> EXERCISE REQUIREMENTS: Please tally the lines below that contain the word "space" and reply with the total alone.

> THE DATA:
┏━━

Surrogate-model predictions for possibly hypothetical materials (not first-principles results).

CsPaO3 (space group Pnma), neutral Pa vacancy, Pa-rich by ML-r2SCAN -> defect formation energy 15.5 eV
monoclinic O₁₁RaTi₅ (space group P2₁/c), neutral vacant O site (Va_{O}), O-rich regime by ML-r2SCAN -> defect formation energy 5.1 eV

┗━━

> EXERCISE RESPONSE: 2